**THE PROBLEM:** The line containing "r²SCAN predicts that" marks the end; copy exactly all lines from the start of the material up to and including it.
(EXERCISE DATA begins)
DFT results

r²SCAN predicts that Mo at a Σ = 5 (001) twist boundary in fcc Rh (one solute per 0.72 nm² of boundary area) (remark: this method missed its lab check) has a segregation energy at the most stable site, relative to a substitutional site in bulk Rh (negative = favorable segregation) of -0.16 eV.
RPBE predicts that Al at the coincidence interface of Rh(111) with Si-terminated 3C-SiC(111) (one solute atom per 0.75 nm², matched at 4:3 surface cells, rotated by 30°, SiC strained by 0.7% and 0.7%) (remark: not checked against measurements; an idealized interface, with no sites tried inside the SiC) has a segregation energy at the most stable site, relative to a substitutional site in bulk Rh (negative = favorable segregation) of -0.07 eV.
(EXERCISE DATA ends)
**RESPONSE TO THE EXERCISE:**
DFT results

r²SCAN predicts that Mo at a Σ = 5 (001) twist boundary in fcc Rh (one solute per 0.72 nm² of boundary area) (remark: this method missed its lab check) has a segregation energy at the most stable site, relative to a substitutional site in bulk Rh (negative = favorable segregation) of -0.16 eV.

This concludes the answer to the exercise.